INSTRUCTIONS FOR THE TASK: Could you report every line from the entries that includes the word "interface"?

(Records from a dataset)
::::::::::
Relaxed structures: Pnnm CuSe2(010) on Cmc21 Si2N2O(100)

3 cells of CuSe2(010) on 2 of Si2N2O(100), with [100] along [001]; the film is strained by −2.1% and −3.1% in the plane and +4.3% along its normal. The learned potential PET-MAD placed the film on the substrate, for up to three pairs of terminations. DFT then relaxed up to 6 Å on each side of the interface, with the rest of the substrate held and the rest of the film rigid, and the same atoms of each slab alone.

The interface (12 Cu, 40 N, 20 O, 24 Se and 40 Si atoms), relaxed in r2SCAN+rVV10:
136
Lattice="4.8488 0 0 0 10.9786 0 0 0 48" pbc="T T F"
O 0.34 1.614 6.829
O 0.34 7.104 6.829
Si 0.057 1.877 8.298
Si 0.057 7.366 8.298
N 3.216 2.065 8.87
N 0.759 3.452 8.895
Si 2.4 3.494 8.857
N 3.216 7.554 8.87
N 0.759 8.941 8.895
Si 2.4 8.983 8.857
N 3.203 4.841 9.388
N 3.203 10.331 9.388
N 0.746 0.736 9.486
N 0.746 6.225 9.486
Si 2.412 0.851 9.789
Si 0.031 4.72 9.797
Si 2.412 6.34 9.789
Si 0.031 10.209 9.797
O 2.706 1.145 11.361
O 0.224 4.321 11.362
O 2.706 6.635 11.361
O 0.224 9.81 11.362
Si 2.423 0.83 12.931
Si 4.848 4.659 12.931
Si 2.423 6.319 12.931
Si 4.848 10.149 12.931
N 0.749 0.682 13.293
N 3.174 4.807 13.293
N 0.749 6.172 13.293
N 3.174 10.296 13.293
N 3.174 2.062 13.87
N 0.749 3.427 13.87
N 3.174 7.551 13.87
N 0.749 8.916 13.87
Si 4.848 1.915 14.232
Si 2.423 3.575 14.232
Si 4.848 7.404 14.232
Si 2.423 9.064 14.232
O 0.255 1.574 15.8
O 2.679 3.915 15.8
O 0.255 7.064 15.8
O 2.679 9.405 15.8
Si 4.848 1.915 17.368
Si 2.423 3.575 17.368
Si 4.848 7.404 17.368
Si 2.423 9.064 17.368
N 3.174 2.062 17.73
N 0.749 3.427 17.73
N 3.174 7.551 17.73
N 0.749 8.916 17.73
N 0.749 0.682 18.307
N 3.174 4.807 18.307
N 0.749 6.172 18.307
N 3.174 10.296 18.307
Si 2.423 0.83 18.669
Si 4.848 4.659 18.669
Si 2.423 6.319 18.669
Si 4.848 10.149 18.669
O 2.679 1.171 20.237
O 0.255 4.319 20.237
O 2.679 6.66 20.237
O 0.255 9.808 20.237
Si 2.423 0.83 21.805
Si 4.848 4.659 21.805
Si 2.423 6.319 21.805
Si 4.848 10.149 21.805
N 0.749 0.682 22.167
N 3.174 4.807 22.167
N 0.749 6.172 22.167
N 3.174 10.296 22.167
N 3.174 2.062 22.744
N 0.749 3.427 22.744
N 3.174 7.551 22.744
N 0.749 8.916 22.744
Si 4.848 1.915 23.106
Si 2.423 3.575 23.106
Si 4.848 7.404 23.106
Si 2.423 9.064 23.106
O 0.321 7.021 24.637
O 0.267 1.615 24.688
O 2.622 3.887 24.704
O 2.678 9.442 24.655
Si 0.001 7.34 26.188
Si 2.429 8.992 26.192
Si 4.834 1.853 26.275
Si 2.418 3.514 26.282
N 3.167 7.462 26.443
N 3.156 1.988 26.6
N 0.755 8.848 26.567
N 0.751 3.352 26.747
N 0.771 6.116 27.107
::::::::::
OUTPUT FOR THIS TASK:
3 cells of CuSe2(010) on 2 of Si2N2O(100), with [100] along [001]; the film is strained by −2.1% and −3.1% in the plane and +4.3% along its normal. The learned potential PET-MAD placed the film on the substrate, for up to three pairs of terminations. DFT then relaxed up to 6 Å on each side of the interface, with the rest of the substrate held and the rest of the film rigid, and the same atoms of each slab alone.
The interface (12 Cu, 40 N, 20 O, 24 Se and 40 Si atoms), relaxed in r2SCAN+rVV10:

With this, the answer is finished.